EXERCISE REQUIREMENTS: The answer consists of one number: how many lines of the data below include the string "oxygen".
### GIVEN INFORMATION ###
Surrogate-model predictions

Calculations on one Cu atom in place of a host Si atom next to a single Fe interstitial in low quartz (SiO2) with ML-estimated HSE06 (remark: shallow levels aren't counted) yield a ε(-2/-3) above the valence band maximum of 7.05 eV.
With ML-predicted HSE06, we obtain for B on Hf's site next to Te on O's site in hafnon, HfSiO4 (remark: shallow levels aren't counted) a (-1/-2) level measured from the valence band maximum of 6.34 eV.
With ML-predicted HSE06, we obtain for C in place of one As atom paired with P on the B site in cubic BAs (space group F-43m) (remark: shallow levels aren't counted) a transition level above valence band (+1/0) of 1.34 eV.
With ML-HSE06, we obtain for the Zr_Mo substitutional defect in the first coordination shell of Fe at a site normally held by Mo in bulk 2H-MoS2 (remark: shallow levels aren't counted) a -1/-2 level, VBM-referenced of 0.27 eV.
Calculations on Hf occupying one Al site immediately neighbouring one Cl atom in place of a host As atom in zinc-blende AlAs with ML-predicted HSE06 (remark: shallow levels aren't counted) yield a ε(0/-1) above the valence band maximum of 2 eV.
Calculations on the 1NN complex of Si at a site normally held by C with a single Sn atom replacing C in 4H-SiC with surrogate HSE06 (remark: shallow levels aren't counted) yield a ε(+2/+1) − E_V of 0.8 eV.
With surrogate HSE06, we obtain for a vacant In site paired with Ti substituting for Ga at nearest-neighbour distance in InGaZnO4 (space group P2/m) (an ordered alloy) (remark: shallow levels aren't counted) a (-1/-2) level measured from the valence band maximum of 1.19 eV.
With estimated HSE06, we obtain for a complex of a lithium atom occupying a zinc site and niobium in place of one zinc atom in wurtzite ZnO (remark: shallow levels aren't counted) a +1/0 level, VBM-referenced of 2.49 eV.
With ML-predicted HSE06, we obtain for a nearest-neighbor pair of a Ni atom at an interstitial site and a Mn_i interstitial in rutile TiO2 (remark: shallow levels aren't counted) a thermodynamic +4/+3 level above the valence band of 1.65 eV.
With ML-hybrid DFT (HSE06), we obtain for a defect pair of Pd on a lattice site and an interstitial vanadium atom in silicon (remark: shallow levels aren't counted) an acceptor ionization energy (−/0) of 0.93 eV.
With surrogate HSE06, we obtain for an extra, interstitial hydrogen atom beside carbon in place of one oxygen atom in cubic Sc2O3 (remark: shallow levels aren't counted) a (+7/+5) level measured from the valence band maximum of 1.44 eV.
With ML-estimated HSE06, we obtain for the nearest-neighbour pair of a single Na atom replacing Zr and the Lu_Hf substitutional defect in HfZrO4 (space group Pc) (an ordered alloy) (remark: shallow levels aren't counted) a thermodynamic 0/-1 level above the valence band of 1.01 eV.
With estimated HSE06, we obtain for a nearest-neighbor pair of C in place of one As atom and an Ag_Ga substitution in zinc-blende GaAs (remark: shallow levels aren't counted) a transition level above valence band (-1/-2) of 0.47 eV.
Calculations on one Ni atom in an interstitial position adjacent to Ni at an interstitial site in diamond (C) with ML-estimated HSE06 (remark: shallow levels aren't counted) yield a thermodynamic -1/-2 level above the valence band of 5 eV.
Calculations on a nearest-neighbor pair of substitutional B on the Ge sublattice and substitutional As on the O sublattice in rutile GeO2 with ML-estimated HSE06 (remark: shallow levels aren't counted) yield a transition level above valence band (+4/+2) of 1.26 eV.
Calculations on the B_Mg-Te_O complex in MgO (space group Fm-3m) with surrogate HSE06 (remark: shallow levels aren't counted) yield a (+3/+1) level measured from the valence band maximum of 1.23 eV.
Calculations on a missing O atom beside a Sn_Zr substitution in baddeleyite (ZrO2) with surrogate HSE06 (remark: shallow levels aren't counted) yield a transition level above valence band (+2/0) of 3.06 eV.
With ML-estimated HSE06, we obtain for one Si atom in place of a host O atom as a nearest neighbour of the Cr_i defect in polar orthorhombic HfO2 (remark: shallow levels aren't counted) a thermodynamic +2/+1 level above the valence band of 3.05 eV.
Calculations on C on Sn's site next to interstitial Li in rutile SnO2 with surrogate HSE06 (remark: shallow levels aren't counted) yield a +2/+1 ionization level above the VBM of 0.28 eV.
Calculations on a nearest-neighbor pair of C on the O site and B on the Ti site in antiferrodistortive SrTiO3 with estimated HSE06 (remark: shallow levels aren't counted) yield a position of the +5/+3 level above the VBM of 1.87 eV.
Calculations on interstitial H and one C atom in an interstitial position side by side in 2H-WSe2 (space group P63/mmc) with ML-estimated HSE06 (remark: shallow levels aren't counted) yield a transition level above valence band (+1/0) of 0.77 eV.
With ML-estimated HSE06, we obtain for substitutional Te on the O sublattice paired with an O atom at an interstitial site in cubic Y2O3 (remark: shallow levels aren't counted) a +5/+4 thermodynamic level (from VBM) of 0.03 eV.
With ML-predicted HSE06, we obtain for interstitial C beside a Ge_Si substitution in β-Si3N4 (remark: shallow levels aren't counted) an energy of the -2/-4 transition above the valence band top of 5.6 eV.
Calculations on the 1NN complex of the H interstitial with the Si_O substitutional defect in litharge-type SnO with estimated HSE06 (remark: shallow levels aren't counted) yield a thermodynamic charge transition level (+5/+1) from the valence band of 0.03 eV.
Calculations on Sn on Al's site next to interstitial C in theta-Al2O3 with estimated HSE06 (remark: shallow levels aren't counted) yield a +3/+2 level, VBM-referenced of 1.09 eV.
With ML-HSE06, we obtain for interstitial gallium beside selenium substituting for oxygen in beta-Ga2O3 (space group C2/m) (remark: shallow levels aren't counted) a +5/+3 ionization level above the VBM of 0.71 eV.
Calculations on substitutional Te on the N site next to Sr at a site normally held by Al in wurtzite AlN with ML-HSE06 (remark: shallow levels aren't counted) yield a 0/-1 charge-state transition energy above the VBM of 5.48 eV.
Calculations on carbon replacing a silicon atom paired with fluorine at a silicon site in SiGe, ordered as zinc blende (the real alloy is random) with ML-HSE06 (remark: shallow levels aren't counted) yield a +2/+1 level relative to the VBM of 0.2 eV.
Calculations on Cl on Sb's site next to interstitial H in zinc-blende GaSb with ML-predicted HSE06 (remark: shallow levels aren't counted) yield a ε(+1/-1) − E_V of 0.68 eV.
Calculations on a nearest-neighbor pair of a Be vacancy and Br in place of one O atom in wurtzite BeO with ML-estimated HSE06 (remark: shallow levels aren't counted) yield a (+2/+1) level measured from the valence band maximum of 0.67 eV.
Calculations on Ag on B's site next to interstitial Na in BN (space group F-43m) with surrogate HSE06 (remark: shallow levels aren't counted) yield a ε(+1/0) above the valence band maximum of 0.78 eV.
Calculations on a nearest-neighbor pair of a Fe_i interstitial and a missing cerium atom in fluorite CeO2 with ML-HSE06 (remark: shallow levels aren't counted) yield a transition level for -2/-3 relative to the VBM of 3.28 eV.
###
OUTPUT FOR THIS EXERCISE: 2